Write out exactly the lines of the entries below from the one holding "BiPO<sub>6</sub>FBr (P1, #1)" to the one holding "Within ML-r²SCAN, Ag<sub>3</sub>In", inclusive, and leave out all other lines.
┌─ Records provided
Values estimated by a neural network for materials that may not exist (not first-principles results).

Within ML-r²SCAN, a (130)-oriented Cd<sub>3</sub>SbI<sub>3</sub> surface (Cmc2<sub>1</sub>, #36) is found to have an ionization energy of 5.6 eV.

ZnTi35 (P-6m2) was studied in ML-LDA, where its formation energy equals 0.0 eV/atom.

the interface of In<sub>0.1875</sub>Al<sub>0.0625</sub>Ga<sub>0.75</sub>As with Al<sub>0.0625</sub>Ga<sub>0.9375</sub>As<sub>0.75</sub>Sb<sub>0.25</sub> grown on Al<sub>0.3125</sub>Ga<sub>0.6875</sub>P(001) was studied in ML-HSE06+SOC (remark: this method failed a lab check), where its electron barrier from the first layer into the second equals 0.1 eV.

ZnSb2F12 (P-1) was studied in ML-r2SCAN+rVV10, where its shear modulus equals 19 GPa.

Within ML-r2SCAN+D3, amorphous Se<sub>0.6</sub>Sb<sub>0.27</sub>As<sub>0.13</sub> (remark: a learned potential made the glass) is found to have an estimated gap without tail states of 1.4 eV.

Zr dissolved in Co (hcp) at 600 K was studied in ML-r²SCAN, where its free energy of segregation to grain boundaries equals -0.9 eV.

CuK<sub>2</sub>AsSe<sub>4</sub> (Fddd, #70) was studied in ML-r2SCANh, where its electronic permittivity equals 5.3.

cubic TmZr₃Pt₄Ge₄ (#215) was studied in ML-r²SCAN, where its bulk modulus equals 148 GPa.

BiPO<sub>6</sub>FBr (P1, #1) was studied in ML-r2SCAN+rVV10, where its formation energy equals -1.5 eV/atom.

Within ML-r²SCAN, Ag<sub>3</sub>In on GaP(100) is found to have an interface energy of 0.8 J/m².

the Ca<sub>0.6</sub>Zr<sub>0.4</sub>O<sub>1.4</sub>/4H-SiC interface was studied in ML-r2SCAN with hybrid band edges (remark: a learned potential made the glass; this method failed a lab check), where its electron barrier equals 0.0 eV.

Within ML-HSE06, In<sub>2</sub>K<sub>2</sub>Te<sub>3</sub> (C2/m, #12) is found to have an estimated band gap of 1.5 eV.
└─
- _Answer to the problem_:
BiPO<sub>6</sub>FBr (P1, #1) was studied in ML-r2SCAN+rVV10, where its formation energy equals -1.5 eV/atom.

Within ML-r²SCAN, Ag<sub>3</sub>In on GaP(100) is found to have an interface energy of 0.8 J/m².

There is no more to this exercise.